Task prompt:
Please write out the data below once more, exactly as it stands.

[Provided material Boundary: Start]

Estimated by a model fitted to DFT

- Fm-3m PbS(100) on Fm-3m LiI(100): ML-r2SCAN+rVV10 ideal work of separation (W_sep) 0.5 J/m^2
- C2/m Hf2Te(001) on Cmcm CaAg(010): ML-r2SCAN+rVV10 ideal work of separation (W_sep) 1 J/m^2
- Fm-3m HfC(100) on P4/mmm Sr2Nb5O9(001): ML-r2SCAN+rVV10 ideal work of separation (W_sep) 1.2 J/m^2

[Provided material Boundary: End]

Answer box:
Estimated by a model fitted to DFT

- Fm-3m PbS(100) on Fm-3m LiI(100): ML-r2SCAN+rVV10 ideal work of separation (W_sep) 0.5 J/m^2
- C2/m Hf2Te(001) on Cmcm CaAg(010): ML-r2SCAN+rVV10 ideal work of separation (W_sep) 1 J/m^2
- Fm-3m HfC(100) on P4/mmm Sr2Nb5O9(001): ML-r2SCAN+rVV10 ideal work of separation (W_sep) 1.2 J/m^2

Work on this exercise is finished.